◆ What you need to do ◆
In the listing below, a line holding "When Zn3Hg2S2Te3 [R3m]" and a line holding "When Ga3Al2As5 (gallium" mark the range. Retype both exactly, with all lines between them.

◆ Task input ◆
◇ ◇ ◇ ◇

Calculated properties

When YScIn2N4 (yttrium scandium indium nitride) [R3m] (+3% equibiaxial strain in (0001), other strain components zero) is calculated with r2SCAN (remark: doubtful: two programs disagree under PBEsol), the strain energy Es is 30.30 meV per atom.

We ran PET-MAD-S 1.6 (machine-learned potential) on chalcopyrite ZnSiAs2 [I-42d] (+2.4% uniaxial strain along [001]) and found that its strain energy Es is 2.932 meV per atom and its uniaxial tensile stress (negative in compression) is 1.873 GPa.

When MoOs3 [Pmmn] (-0.75% biaxial strain in the (100) plane) is calculated with PET-OMAD-S (machine-learned potential), the strain energy Es is 4.066 meV per atom and the average in-plane stress (tensile positive) is -6.134 GPa.

We ran PBEsol on BaZnSb2 [P4/nmm] (+2.4% biaxial strain in the (001) plane, other dimensions held) and found that its strain energy Es is 11.67 meV per atom and its average in-plane stress (tensile positive) is 2.531 GPa.

We ran r²SCAN+D3(BJ) on AuCl3 (gold chloride) [P21/c] (-1% uniaxial deformation along [100]) and found that its strain energy Es is 0.217 meV per atom and its uniaxial tensile stress (negative in compression) is -0.160 GPa.

We ran PET-OMat-S (machine-learned potential) on InCrO2 (indium chromium oxide) [C2/m] (+1.5% equibiaxial strain in (010), other strain components zero) and found that its strain energy Es is 6.153 meV per atom and its average in-plane stress (tensile positive) is 4.661 GPa.

We ran SOGGA on stannite SnCdCu2Se4 (sheared by +2.25% between the [100] and [001] axes) and found that its strain energy Es is 1.055 meV per atom and its shear stress component is 0.642 GPa.

When Tl2ZnF4 (thallium zinc fluoride) [I4/mmm] (-2% equibiaxial strain in (001)) is calculated with PET-MAD-S 1.6 (machine-learned potential), the strain energy Es is 3.599 meV per atom and the average in-plane stress (tensile positive) is -1.801 GPa.

When CrPd3 intermetallic [I4/mmm] (-1.6% equibiaxial strain in (001)) is calculated with r2SCAN (remark: doubtful), the strain energy Es is 3.644 meV per atom and the average in-plane stress (tensile positive) is -2.610 GPa.

We ran r2SCAN on Sr2Sc2O5 [P4/mmm] (-0.75% biaxial strain in the (100) plane) and found that its strain energy Es is 0.495 meV per atom and its average in-plane stress (tensile positive) is -0.781 GPa.

We ran SCAN+rVV10 on NaAuC2 (sodium gold carbide) [P4/mmm] (+2% equibiaxial strain in (001), other strain components zero) and found that its strain energy Es is 3.127 meV per atom and its average in-plane stress (tensile positive) is 1.293 GPa.

We ran PET-OMAD-S (machine-learned potential) on La2Pt8NiPd intermetallic [P6/mmm] (+2% equibiaxial strain in (10-10)) and found that its strain energy Es is 11.62 meV per atom and its average in-plane stress (tensile positive) is 5.055 GPa.

When MgHgZnTe3 (magnesium mercury zinc telluride) [Imm2] (sheared by +5.4% between the [010] and [001] axes) is calculated with MACE-MPA-0+D3(BJ) (machine-learned potential), the strain energy Es is 6.188 meV per atom and the shear stress component is 1.134 GPa.

When Ta2W9Mo intermetallic [P-3m1] (+1.6% equibiaxial strain in (11-20)) is calculated with EAM (force field), the strain energy Es is 12.22 meV per atom and the average in-plane stress (tensile positive) is 7.347 GPa.

We ran EAM (force field) on WPd3Cu2 [P4/mmm] (+2% biaxial strain in the (001) plane) and found that its strain energy Es is 3.057 meV per atom and its average in-plane stress (tensile positive) is 1.480 GPa.

When HgCd4Te2Se3 [Cm] (-1.5% equibiaxial strain in (100)) is calculated with PBEsol, the strain energy Es is 3.406 meV per atom and the average in-plane stress (tensile positive) is -1.106 GPa.

We ran PBEsol on Au8In intermetallic [I4/mmm] (-1.5% uniaxial deformation along [110]) and found that its strain energy Es is 0.574 meV per atom and its uniaxial tensile stress (negative in compression) is -0.455 GPa.

When Zn3Hg2S2Te3 [R3m] (+3% uniaxial deformation along [1-100]) is calculated with MACE-MPA-0 (machine-learned potential), the strain energy Es is 3.104 meV per atom and the uniaxial tensile stress (negative in compression) is 1.122 GPa.

When delafossite AlCuO2 [R-3m] (-1% uniaxial deformation along [0001]) is calculated with rigid-ion Morse (force field), the strain energy Es is 2.379 meV per atom and the uniaxial tensile stress (negative in compression) is -7.925 GPa.

When Sr3BiO6 (strontium bismuth oxide) [R-3] (+0.5% uniaxial deformation along [0001]) is calculated with LDA, the strain energy Es is 0.065 meV per atom and the uniaxial tensile stress (negative in compression) is 0.418 GPa.

When tetragonal RhTi (-2% equibiaxial strain in (001)) is calculated with r2SCAN (remark: doubtful), the strain energy Es is 9.517 meV per atom.

When Ga3Al2As5 (gallium aluminum arsenide) [I-4m2] (-1% equibiaxial strain in (001)) is calculated with PBEsol, the strain energy Es is 1.723 meV per atom and the average in-plane stress (tensile positive) is -1.155 GPa.

We ran SevenNet-0 (machine-learned potential) on La3LuSc2O9 (lanthanum lutetium scandium oxide) [P3m1] (-3% equibiaxial strain in (0001)) and found that its strain energy Es is 18.68 meV per atom and its average in-plane stress (tensile positive) is -7.247 GPa.

When Zn4Cu3 intermetallic [I4/mmm] (-3% uniaxial deformation along [110]) is calculated with r2SCAN (remark: doubtful), the strain energy Es is 3.897 meV per atom.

◇ ◇ ◇ ◇

◆ Task response ◆
When Zn3Hg2S2Te3 [R3m] (+3% uniaxial deformation along [1-100]) is calculated with MACE-MPA-0 (machine-learned potential), the strain energy Es is 3.104 meV per atom and the uniaxial tensile stress (negative in compression) is 1.122 GPa.

When delafossite AlCuO2 [R-3m] (-1% uniaxial deformation along [0001]) is calculated with rigid-ion Morse (force field), the strain energy Es is 2.379 meV per atom and the uniaxial tensile stress (negative in compression) is -7.925 GPa.

When Sr3BiO6 (strontium bismuth oxide) [R-3] (+0.5% uniaxial deformation along [0001]) is calculated with LDA, the strain energy Es is 0.065 meV per atom and the uniaxial tensile stress (negative in compression) is 0.418 GPa.

When tetragonal RhTi (-2% equibiaxial strain in (001)) is calculated with r2SCAN (remark: doubtful), the strain energy Es is 9.517 meV per atom.

When Ga3Al2As5 (gallium aluminum arsenide) [I-4m2] (-1% equibiaxial strain in (001)) is calculated with PBEsol, the strain energy Es is 1.723 meV per atom and the average in-plane stress (tensile positive) is -1.155 GPa.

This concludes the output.